**Problem requirements:** Your response should be the complete set of records, reproduced exactly.

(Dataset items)
These calculated values have been blurred a little, so none is exact

approximate r2SCAN gives In_Al with a neighbouring V_Al [-3] in θ-Al2O3 a hopping barrier for long-range diffusion (along [0 1 0]) of 2.43 eV.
Surrogate-model predictions

Formula, Space group, Case, Functional, Remark, Result
α-Al2O3, R-3c, Sc on the Al site paired with a Sn atom occupying an Al site, surrogate HSE06, -, fixed-charge binding energy (q = -2) 0.56 eV
polar orthorhombic HfO2, Pca21, single Li interstitial adjacent to C occupying one O site, estimated HSE06, -, "complex binding energy, C_O(+2) + Li_i(+1) → C_O–Li_i(+3) 0.02 eV"
silicon, -, interstitial Cr atom as a nearest neighbour of Ni at an interstitial site, ML-HSE06, shallow levels aren't counted, transition level for +1/0 relative to the VBM 1.06 eV
β-Ga2O3, C2/m, Li at a site normally held by Ga and In occupying one Ga site on neighbouring sites, surrogate HSE06, -, binding energy evaluated at the conduction band's bottom 0.04 eV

**Written answer:**
These calculated values have been blurred a little, so none is exact

approximate r2SCAN gives In_Al with a neighbouring V_Al [-3] in θ-Al2O3 a hopping barrier for long-range diffusion (along [0 1 0]) of 2.43 eV.
Surrogate-model predictions

Formula, Space group, Case, Functional, Remark, Result
α-Al2O3, R-3c, Sc on the Al site paired with a Sn atom occupying an Al site, surrogate HSE06, -, fixed-charge binding energy (q = -2) 0.56 eV
polar orthorhombic HfO2, Pca21, single Li interstitial adjacent to C occupying one O site, estimated HSE06, -, "complex binding energy, C_O(+2) + Li_i(+1) → C_O–Li_i(+3) 0.02 eV"
silicon, -, interstitial Cr atom as a nearest neighbour of Ni at an interstitial site, ML-HSE06, shallow levels aren't counted, transition level for +1/0 relative to the VBM 1.06 eV
β-Ga2O3, C2/m, Li at a site normally held by Ga and In occupying one Ga site on neighbouring sites, surrogate HSE06, -, binding energy evaluated at the conduction band's bottom 0.04 eV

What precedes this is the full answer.